WHAT THIS TASK INVOLVES
Among the entries below, find the line with "O 6.902 1.328 2.089", then quote it and each following line up to and including the line with "Relaxed structures from", and nothing else.

STORED DATA

************

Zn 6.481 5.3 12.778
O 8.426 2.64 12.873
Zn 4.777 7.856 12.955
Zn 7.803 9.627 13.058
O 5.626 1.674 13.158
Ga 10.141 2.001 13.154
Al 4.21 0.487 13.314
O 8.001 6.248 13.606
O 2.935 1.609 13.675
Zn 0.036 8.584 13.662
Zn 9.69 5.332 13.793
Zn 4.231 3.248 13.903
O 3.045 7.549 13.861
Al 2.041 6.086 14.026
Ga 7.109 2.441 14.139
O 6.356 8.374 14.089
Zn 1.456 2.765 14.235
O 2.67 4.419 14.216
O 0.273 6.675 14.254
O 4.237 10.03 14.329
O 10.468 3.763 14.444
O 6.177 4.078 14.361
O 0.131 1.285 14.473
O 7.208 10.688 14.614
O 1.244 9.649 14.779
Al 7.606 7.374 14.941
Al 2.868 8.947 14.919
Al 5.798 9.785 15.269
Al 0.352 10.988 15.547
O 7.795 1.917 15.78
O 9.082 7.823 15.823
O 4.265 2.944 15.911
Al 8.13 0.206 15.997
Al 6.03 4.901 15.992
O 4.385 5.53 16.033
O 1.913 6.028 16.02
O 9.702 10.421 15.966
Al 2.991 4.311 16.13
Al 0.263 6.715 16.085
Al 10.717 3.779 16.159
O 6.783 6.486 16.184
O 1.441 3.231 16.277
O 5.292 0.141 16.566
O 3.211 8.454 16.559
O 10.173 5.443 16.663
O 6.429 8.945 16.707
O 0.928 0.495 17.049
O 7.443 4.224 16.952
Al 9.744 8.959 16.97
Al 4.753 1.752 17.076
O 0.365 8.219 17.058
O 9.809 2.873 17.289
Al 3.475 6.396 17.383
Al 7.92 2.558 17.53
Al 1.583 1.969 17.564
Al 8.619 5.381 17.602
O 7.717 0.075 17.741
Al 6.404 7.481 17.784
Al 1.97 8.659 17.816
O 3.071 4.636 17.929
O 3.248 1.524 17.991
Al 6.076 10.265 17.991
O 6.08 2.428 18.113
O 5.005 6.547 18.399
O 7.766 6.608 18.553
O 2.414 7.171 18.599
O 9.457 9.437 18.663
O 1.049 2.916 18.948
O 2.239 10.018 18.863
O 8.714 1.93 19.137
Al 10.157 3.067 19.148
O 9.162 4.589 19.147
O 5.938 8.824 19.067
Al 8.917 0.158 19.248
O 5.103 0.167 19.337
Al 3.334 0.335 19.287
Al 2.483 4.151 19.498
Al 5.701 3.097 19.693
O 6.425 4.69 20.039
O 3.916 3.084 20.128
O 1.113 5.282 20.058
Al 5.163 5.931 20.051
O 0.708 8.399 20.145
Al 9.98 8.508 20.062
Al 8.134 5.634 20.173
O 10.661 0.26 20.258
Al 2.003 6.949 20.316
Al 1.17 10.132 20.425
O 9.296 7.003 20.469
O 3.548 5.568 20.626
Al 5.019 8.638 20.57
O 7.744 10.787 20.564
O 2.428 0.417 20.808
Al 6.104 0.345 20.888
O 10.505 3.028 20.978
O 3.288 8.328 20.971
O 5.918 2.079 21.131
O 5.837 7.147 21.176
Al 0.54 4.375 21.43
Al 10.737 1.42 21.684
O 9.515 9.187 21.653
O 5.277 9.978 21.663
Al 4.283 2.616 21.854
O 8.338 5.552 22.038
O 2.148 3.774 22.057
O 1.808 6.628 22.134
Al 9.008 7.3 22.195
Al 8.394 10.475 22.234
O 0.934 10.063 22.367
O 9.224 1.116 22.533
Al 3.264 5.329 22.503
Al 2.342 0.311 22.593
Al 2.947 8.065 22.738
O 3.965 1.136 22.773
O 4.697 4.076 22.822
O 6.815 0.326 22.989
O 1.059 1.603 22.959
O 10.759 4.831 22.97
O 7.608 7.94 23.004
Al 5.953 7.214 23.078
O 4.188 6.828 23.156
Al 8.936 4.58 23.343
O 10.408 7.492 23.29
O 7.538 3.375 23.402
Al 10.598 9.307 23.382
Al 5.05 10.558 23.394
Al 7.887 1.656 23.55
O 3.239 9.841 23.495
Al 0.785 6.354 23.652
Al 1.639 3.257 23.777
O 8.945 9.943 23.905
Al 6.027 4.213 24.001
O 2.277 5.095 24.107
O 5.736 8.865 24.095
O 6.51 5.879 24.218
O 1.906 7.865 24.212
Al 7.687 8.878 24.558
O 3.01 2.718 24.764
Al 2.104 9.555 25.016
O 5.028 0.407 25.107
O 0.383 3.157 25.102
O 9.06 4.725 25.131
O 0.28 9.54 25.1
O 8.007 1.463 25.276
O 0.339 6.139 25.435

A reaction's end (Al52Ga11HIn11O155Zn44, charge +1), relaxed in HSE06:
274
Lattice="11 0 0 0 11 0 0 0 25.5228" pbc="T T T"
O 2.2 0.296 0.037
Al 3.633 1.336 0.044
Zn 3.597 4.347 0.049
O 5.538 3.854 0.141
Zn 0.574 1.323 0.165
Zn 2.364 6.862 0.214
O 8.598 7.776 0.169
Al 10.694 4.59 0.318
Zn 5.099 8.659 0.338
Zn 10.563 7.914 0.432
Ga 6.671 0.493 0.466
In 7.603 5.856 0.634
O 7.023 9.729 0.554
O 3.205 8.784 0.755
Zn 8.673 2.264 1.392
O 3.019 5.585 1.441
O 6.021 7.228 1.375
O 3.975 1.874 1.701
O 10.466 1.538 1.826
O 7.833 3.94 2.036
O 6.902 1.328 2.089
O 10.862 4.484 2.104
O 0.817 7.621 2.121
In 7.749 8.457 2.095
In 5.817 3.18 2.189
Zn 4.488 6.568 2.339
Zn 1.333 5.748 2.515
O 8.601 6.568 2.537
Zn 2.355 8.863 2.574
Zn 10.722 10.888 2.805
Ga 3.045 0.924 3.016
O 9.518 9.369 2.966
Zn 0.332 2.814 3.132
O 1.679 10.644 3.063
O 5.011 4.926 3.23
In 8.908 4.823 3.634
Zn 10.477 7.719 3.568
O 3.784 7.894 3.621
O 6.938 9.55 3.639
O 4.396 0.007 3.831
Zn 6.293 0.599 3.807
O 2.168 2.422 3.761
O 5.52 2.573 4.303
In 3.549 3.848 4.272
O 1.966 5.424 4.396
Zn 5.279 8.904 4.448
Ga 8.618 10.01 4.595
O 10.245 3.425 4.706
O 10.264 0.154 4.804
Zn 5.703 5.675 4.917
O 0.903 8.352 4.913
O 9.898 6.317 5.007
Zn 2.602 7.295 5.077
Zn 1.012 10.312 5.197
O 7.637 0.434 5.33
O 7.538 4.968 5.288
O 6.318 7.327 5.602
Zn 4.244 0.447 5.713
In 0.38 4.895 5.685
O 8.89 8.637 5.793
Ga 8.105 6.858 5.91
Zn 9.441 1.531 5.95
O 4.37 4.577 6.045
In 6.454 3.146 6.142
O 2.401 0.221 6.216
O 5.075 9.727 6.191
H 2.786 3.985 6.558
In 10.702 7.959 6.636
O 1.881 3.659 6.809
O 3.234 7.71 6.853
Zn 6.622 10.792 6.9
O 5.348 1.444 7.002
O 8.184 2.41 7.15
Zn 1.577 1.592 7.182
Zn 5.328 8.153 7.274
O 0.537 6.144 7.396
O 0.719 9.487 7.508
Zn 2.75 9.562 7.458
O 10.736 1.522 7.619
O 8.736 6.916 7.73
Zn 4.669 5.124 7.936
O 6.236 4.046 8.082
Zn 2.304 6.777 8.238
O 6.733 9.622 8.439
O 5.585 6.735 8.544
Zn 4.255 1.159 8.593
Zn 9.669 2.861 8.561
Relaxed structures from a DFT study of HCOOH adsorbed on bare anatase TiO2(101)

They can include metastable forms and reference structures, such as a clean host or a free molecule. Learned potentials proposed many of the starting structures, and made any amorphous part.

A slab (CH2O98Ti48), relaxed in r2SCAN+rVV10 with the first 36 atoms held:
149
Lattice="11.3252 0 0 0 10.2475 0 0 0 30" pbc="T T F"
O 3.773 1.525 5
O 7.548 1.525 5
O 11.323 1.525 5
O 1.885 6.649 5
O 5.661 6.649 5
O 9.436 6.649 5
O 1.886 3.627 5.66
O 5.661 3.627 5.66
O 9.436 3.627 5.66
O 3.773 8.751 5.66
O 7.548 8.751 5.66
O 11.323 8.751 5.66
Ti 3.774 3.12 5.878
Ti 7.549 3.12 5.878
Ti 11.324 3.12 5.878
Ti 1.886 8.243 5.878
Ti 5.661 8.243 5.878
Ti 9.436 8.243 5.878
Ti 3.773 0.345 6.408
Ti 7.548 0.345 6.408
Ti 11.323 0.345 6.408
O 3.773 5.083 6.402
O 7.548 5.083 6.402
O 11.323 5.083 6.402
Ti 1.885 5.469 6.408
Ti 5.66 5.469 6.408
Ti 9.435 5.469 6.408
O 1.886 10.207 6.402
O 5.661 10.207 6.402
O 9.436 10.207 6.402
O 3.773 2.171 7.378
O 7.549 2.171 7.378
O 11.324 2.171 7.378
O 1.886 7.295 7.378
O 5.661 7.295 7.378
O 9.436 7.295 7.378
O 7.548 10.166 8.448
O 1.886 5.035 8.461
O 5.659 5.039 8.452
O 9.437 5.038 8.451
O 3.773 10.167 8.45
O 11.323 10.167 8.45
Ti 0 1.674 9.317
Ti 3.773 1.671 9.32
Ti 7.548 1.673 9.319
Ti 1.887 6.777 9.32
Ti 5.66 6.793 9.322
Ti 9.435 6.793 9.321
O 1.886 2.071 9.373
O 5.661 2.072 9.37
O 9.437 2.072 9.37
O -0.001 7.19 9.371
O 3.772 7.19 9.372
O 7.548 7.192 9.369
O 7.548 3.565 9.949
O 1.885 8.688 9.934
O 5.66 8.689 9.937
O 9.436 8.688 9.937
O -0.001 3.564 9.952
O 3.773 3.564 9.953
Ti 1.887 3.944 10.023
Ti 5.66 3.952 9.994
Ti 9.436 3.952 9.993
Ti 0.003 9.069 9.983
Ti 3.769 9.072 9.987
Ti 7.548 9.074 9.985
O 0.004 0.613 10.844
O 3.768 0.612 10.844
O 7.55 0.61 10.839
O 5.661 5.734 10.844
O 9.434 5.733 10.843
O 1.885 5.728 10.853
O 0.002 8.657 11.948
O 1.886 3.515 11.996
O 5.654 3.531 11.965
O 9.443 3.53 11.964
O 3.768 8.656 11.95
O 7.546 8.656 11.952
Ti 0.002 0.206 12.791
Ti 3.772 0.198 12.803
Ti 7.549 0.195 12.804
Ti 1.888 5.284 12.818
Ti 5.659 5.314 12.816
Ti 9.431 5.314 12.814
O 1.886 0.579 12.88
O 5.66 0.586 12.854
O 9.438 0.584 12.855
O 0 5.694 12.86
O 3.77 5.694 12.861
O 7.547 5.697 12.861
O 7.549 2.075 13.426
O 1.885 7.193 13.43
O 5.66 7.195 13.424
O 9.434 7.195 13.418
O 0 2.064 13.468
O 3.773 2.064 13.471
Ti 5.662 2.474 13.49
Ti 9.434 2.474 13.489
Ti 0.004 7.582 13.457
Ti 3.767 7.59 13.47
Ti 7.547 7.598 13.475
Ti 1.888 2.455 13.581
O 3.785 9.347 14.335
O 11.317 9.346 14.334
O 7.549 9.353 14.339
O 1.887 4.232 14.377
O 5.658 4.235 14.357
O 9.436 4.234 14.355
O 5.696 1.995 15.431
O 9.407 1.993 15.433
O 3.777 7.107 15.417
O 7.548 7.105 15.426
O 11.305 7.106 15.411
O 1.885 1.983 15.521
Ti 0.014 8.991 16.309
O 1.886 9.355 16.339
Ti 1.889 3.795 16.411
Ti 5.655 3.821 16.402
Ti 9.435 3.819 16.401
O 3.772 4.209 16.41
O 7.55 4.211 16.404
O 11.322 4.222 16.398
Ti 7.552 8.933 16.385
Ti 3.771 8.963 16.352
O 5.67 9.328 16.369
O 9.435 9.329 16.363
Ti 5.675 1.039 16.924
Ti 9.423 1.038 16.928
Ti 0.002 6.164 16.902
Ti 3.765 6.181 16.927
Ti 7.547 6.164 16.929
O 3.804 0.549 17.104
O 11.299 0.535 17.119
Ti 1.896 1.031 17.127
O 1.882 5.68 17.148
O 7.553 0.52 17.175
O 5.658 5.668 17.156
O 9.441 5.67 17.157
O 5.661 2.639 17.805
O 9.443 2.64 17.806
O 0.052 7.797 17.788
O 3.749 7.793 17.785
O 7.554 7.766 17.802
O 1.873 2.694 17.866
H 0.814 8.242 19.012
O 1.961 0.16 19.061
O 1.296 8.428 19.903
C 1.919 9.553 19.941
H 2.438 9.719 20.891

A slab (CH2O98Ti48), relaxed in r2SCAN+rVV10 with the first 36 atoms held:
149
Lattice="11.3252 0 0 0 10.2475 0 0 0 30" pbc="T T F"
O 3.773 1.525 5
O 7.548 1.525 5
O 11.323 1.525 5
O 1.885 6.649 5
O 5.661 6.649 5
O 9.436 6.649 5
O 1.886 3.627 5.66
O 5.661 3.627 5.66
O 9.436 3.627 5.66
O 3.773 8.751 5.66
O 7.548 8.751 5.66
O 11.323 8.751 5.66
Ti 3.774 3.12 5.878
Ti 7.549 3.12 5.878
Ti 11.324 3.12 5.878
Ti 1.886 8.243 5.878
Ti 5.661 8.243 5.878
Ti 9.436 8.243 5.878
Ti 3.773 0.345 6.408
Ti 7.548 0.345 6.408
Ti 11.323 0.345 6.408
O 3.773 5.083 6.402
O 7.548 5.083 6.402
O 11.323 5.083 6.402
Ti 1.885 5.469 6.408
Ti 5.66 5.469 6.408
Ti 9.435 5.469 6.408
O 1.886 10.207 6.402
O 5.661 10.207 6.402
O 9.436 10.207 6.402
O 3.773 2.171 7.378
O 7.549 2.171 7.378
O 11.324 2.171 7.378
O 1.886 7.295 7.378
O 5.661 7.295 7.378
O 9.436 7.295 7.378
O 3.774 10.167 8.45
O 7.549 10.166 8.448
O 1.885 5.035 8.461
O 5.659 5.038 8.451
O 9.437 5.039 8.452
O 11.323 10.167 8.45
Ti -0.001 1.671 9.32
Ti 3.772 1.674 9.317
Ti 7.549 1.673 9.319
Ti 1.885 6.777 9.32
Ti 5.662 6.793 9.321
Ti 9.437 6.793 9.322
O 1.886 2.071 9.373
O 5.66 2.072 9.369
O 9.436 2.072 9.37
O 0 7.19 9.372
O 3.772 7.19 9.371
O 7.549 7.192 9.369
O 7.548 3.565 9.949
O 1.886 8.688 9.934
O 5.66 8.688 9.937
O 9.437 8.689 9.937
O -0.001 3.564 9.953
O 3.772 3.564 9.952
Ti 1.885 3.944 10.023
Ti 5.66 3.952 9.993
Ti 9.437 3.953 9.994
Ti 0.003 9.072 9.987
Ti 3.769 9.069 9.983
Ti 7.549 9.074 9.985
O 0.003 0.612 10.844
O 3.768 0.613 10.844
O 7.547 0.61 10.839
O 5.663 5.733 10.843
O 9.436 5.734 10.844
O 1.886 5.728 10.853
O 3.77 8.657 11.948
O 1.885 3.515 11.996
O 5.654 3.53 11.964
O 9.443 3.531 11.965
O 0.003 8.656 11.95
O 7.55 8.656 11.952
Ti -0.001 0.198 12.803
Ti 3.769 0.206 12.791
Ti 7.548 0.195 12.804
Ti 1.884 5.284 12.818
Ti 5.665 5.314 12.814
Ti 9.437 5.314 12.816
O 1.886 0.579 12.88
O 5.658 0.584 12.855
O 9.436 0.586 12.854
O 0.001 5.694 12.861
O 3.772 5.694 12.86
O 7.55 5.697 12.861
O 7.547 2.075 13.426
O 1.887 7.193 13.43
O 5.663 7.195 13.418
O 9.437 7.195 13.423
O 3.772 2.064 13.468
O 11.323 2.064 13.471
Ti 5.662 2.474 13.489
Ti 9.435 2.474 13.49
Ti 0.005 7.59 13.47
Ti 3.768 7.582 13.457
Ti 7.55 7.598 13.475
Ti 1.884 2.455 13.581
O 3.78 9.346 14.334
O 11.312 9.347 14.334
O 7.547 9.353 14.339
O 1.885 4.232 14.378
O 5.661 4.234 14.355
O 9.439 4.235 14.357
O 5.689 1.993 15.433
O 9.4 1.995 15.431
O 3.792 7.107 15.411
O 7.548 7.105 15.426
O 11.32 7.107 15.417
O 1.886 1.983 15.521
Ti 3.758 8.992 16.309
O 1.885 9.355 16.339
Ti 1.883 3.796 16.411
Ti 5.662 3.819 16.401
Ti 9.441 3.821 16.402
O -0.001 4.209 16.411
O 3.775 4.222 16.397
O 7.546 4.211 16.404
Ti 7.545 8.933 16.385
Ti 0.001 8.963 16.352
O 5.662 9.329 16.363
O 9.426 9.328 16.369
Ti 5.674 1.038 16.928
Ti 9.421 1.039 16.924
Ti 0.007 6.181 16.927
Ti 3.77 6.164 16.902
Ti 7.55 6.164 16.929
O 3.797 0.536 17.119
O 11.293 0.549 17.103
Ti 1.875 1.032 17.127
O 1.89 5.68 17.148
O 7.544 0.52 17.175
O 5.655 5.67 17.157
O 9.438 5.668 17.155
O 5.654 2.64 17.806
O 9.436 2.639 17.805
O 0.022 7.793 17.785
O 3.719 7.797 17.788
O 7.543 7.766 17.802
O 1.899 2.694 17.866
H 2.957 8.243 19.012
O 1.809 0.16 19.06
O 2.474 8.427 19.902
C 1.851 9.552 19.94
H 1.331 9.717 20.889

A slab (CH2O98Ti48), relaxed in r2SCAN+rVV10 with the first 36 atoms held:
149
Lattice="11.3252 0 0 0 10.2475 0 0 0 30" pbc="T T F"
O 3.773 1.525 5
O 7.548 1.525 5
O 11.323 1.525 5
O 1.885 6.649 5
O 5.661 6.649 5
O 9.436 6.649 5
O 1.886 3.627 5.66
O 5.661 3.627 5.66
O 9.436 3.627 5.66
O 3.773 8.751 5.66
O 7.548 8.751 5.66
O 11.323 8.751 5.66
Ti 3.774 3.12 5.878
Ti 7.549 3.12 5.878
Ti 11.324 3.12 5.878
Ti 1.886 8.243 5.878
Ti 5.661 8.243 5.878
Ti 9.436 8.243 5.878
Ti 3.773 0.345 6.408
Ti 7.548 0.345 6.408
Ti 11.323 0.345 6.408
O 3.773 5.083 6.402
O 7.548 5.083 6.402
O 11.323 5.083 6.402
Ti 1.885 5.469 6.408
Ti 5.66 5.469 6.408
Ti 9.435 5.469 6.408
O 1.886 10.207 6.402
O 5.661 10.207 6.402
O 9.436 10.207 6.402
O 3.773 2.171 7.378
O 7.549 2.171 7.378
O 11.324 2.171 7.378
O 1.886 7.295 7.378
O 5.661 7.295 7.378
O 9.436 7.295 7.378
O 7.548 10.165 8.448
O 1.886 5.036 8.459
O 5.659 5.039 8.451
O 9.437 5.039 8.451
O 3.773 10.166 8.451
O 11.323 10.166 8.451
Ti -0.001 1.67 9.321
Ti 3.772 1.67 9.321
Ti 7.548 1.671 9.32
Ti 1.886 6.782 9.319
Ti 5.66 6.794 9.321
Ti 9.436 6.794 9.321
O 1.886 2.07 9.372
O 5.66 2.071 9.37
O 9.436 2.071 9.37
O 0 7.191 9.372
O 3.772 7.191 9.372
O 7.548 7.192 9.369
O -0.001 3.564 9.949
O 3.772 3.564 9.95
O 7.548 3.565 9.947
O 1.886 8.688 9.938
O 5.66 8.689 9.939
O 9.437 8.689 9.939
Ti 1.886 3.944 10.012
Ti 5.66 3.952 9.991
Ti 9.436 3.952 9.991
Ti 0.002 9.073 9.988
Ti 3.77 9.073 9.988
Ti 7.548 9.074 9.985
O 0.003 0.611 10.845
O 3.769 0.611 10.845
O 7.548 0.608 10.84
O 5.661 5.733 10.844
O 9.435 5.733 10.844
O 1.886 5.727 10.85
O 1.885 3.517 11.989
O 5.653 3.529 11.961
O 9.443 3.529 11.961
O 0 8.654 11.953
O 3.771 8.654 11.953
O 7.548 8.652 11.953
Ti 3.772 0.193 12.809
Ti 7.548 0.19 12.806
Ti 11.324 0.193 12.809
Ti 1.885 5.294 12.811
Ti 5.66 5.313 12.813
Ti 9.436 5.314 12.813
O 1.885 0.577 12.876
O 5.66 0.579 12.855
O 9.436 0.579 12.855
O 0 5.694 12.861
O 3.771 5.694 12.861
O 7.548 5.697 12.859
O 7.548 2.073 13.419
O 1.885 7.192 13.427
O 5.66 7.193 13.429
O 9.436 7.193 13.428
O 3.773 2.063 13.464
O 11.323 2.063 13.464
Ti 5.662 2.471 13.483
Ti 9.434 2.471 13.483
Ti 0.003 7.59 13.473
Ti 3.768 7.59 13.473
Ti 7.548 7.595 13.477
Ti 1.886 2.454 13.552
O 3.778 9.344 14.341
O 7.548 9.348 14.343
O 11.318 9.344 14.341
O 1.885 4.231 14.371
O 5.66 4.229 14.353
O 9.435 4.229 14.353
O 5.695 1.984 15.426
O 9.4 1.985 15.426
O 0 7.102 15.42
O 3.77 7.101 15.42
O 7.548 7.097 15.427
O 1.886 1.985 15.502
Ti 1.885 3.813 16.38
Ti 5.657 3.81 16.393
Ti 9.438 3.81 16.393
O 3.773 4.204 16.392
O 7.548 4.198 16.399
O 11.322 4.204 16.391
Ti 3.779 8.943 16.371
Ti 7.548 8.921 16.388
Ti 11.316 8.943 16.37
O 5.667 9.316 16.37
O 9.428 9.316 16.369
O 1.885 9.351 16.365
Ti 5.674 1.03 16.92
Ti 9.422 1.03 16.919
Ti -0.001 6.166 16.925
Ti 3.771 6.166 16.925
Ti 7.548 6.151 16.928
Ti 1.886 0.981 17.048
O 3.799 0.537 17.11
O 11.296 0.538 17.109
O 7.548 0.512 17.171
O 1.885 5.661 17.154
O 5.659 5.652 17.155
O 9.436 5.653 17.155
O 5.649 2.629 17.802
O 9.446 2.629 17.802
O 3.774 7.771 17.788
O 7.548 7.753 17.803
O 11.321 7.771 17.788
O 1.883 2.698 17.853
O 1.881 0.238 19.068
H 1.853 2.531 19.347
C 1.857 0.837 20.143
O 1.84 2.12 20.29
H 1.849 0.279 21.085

************

ANSWER
O 6.902 1.328 2.089
O 10.862 4.484 2.104
O 0.817 7.621 2.121
In 7.749 8.457 2.095
In 5.817 3.18 2.189
Zn 4.488 6.568 2.339
Zn 1.333 5.748 2.515
O 8.601 6.568 2.537
Zn 2.355 8.863 2.574
Zn 10.722 10.888 2.805
Ga 3.045 0.924 3.016
O 9.518 9.369 2.966
Zn 0.332 2.814 3.132
O 1.679 10.644 3.063
O 5.011 4.926 3.23
In 8.908 4.823 3.634
Zn 10.477 7.719 3.568
O 3.784 7.894 3.621
O 6.938 9.55 3.639
O 4.396 0.007 3.831
Zn 6.293 0.599 3.807
O 2.168 2.422 3.761
O 5.52 2.573 4.303
In 3.549 3.848 4.272
O 1.966 5.424 4.396
Zn 5.279 8.904 4.448
Ga 8.618 10.01 4.595
O 10.245 3.425 4.706
O 10.264 0.154 4.804
Zn 5.703 5.675 4.917
O 0.903 8.352 4.913
O 9.898 6.317 5.007
Zn 2.602 7.295 5.077
Zn 1.012 10.312 5.197
O 7.637 0.434 5.33
O 7.538 4.968 5.288
O 6.318 7.327 5.602
Zn 4.244 0.447 5.713
In 0.38 4.895 5.685
O 8.89 8.637 5.793
Ga 8.105 6.858 5.91
Zn 9.441 1.531 5.95
O 4.37 4.577 6.045
In 6.454 3.146 6.142
O 2.401 0.221 6.216
O 5.075 9.727 6.191
H 2.786 3.985 6.558
In 10.702 7.959 6.636
O 1.881 3.659 6.809
O 3.234 7.71 6.853
Zn 6.622 10.792 6.9
O 5.348 1.444 7.002
O 8.184 2.41 7.15
Zn 1.577 1.592 7.182
Zn 5.328 8.153 7.274
O 0.537 6.144 7.396
O 0.719 9.487 7.508
Zn 2.75 9.562 7.458
O 10.736 1.522 7.619
O 8.736 6.916 7.73
Zn 4.669 5.124 7.936
O 6.236 4.046 8.082
Zn 2.304 6.777 8.238
O 6.733 9.622 8.439
O 5.585 6.735 8.544
Zn 4.255 1.159 8.593
Zn 9.669 2.861 8.561
Relaxed structures from a DFT study of HCOOH adsorbed on bare anatase TiO2(101)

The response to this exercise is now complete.